-- Task --
Please reproduce, exactly and with nothing added, the lines of the material below that run from the one containing "The (11-20) surface" to the end.

-- Entries provided --

Computed values

The (010) facet of AgHg2InS4 (silver mercury indium sulfide) [Cm, monoclinic] (d_slab = 6.2 Å) was studied in DFT-LDA, where its ionization potential equals 5.6 eV.
Within hybrid DFT (HSE06), Se4Sr5Te(001) [I4/m, tetragonal] (d_slab = 9.4 Å) is found to have a calculated smallest direct gap of 3.065 eV.
Within DFT (PBEsol), Zr substituting for Hg in Cu2HgSnTe4 [I-42m] (1 in 4) (remark: doubtful) is found to have a net spin moment of the cell of 0.444 μB and a largest spin moment on one atom of 0.156 μB.
Within hybrid DFT (HSE06), the (101) surface of Ti3WNi2 [P4/mmm] (11.7 Å film) (remark: doubtful: it includes the strain energy of another functional's geometry) is found to have a surface energy of 2.6 J/m².
Hf2PSe(11-20) [R3m, rhombohedral] (d_slab = 5.4 Å) was studied in hybrid DFT (HSE06) (remark: doubtful: it includes the strain energy of another functional's geometry), where its surface energy equals 1.2 J/m².
Within DFT (PBEsol), the Au-Sn compound Au5Sn [R32, rhombohedral] is found to have a density of states within about 0.4 eV of the Fermi level of 0.275 states/eV per atom.
AsB4Ge4P3Si4 [P-4, tetragonal] was studied in PET-OMat-S (machine-learned potential), where its shear modulus (Hill average) equals 79.20 GPa, its Young's modulus (Hill average) equals 189.7 GPa, its elastic constant C11 equals 187.2 GPa, its elastic constant C12 equals 64.52 GPa, its elastic constant C13 equals 64.02 GPa and its elastic constant C33 equals 180.5 GPa.
Within optB88-vdW, Sb-site Pb in Ag5S4Sb [Cmc21, orthorhombic] (sublattice concentration 1/4) (remark: doubtful: it includes the strain energy of another functional's geometry) is found to have a substitution energy of 0.0 eV.
The (11-20) surface of Ga2Al2NP3 [R3m] (9.2 Å film) was studied in r2SCAN+D3(BJ), where its surface energy equals 0.7 J/m².
AgAsO3 [C2/m] was studied in DFT (PBEsol), where its lowest optical phonon at the zone centre (negative if imaginary) equals 55.85 cm⁻¹.
A neutral In vacancy (site 1 of 5) in AsGa2In5P6 [R3m, rhombohedral] (42 atoms per supercell, pure elements as reference) was studied in TM (remark: doubtful: it includes the strain energy of another functional's geometry), where its defect formation energy equals 3.8 eV.
Within HISS, Mo-site W (site 3 of 3) in a sheet of TaMo3ReS10 (tantalum molybdenum rhenium sulfide) (sublattice concentration 1/6) is found to have an ionization potential of 5.9 eV.
Within hybrid DFT (HSE06), the (110) facet of AuZnGe (gold zinc germanide) [F-43m, cubic] (d_slab = 6.4 Å) (remark: doubtful: it includes the strain energy of another functional's geometry) is found to have a surface energy of 0.8 J/m².
the Hf-Ru-In compound Hf6RuIn2 [P-62m, hexagonal] was studied in DFT (r2SCAN), where its lattice constant a equals 8.133 Å and its lattice constant c equals 3.333 Å.
the La-Ag-Zn compound LaAgZn2 [Pnma, orthorhombic] was studied in DFT (PBEsol) (remark: without LO-TO splitting), where its top optical phonon equals 185 cm⁻¹.
Within SevenNet-0 (machine-learned potential), the (010) facet of MgHgZnTe3 (magnesium mercury zinc telluride) [Cm, monoclinic] (d_slab = 6.7 Å) is found to have a surface energy of 0.2 J/m².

-- Exercise response --
The (11-20) surface of Ga2Al2NP3 [R3m] (9.2 Å film) was studied in r2SCAN+D3(BJ), where its surface energy equals 0.7 J/m².
AgAsO3 [C2/m] was studied in DFT (PBEsol), where its lowest optical phonon at the zone centre (negative if imaginary) equals 55.85 cm⁻¹.
A neutral In vacancy (site 1 of 5) in AsGa2In5P6 [R3m, rhombohedral] (42 atoms per supercell, pure elements as reference) was studied in TM (remark: doubtful: it includes the strain energy of another functional's geometry), where its defect formation energy equals 3.8 eV.
Within HISS, Mo-site W (site 3 of 3) in a sheet of TaMo3ReS10 (tantalum molybdenum rhenium sulfide) (sublattice concentration 1/6) is found to have an ionization potential of 5.9 eV.
Within hybrid DFT (HSE06), the (110) facet of AuZnGe (gold zinc germanide) [F-43m, cubic] (d_slab = 6.4 Å) (remark: doubtful: it includes the strain energy of another functional's geometry) is found to have a surface energy of 0.8 J/m².
the Hf-Ru-In compound Hf6RuIn2 [P-62m, hexagonal] was studied in DFT (r2SCAN), where its lattice constant a equals 8.133 Å and its lattice constant c equals 3.333 Å.
the La-Ag-Zn compound LaAgZn2 [Pnma, orthorhombic] was studied in DFT (PBEsol) (remark: without LO-TO splitting), where its top optical phonon equals 185 cm⁻¹.
Within SevenNet-0 (machine-learned potential), the (010) facet of MgHgZnTe3 (magnesium mercury zinc telluride) [Cm, monoclinic] (d_slab = 6.7 Å) is found to have a surface energy of 0.2 J/m².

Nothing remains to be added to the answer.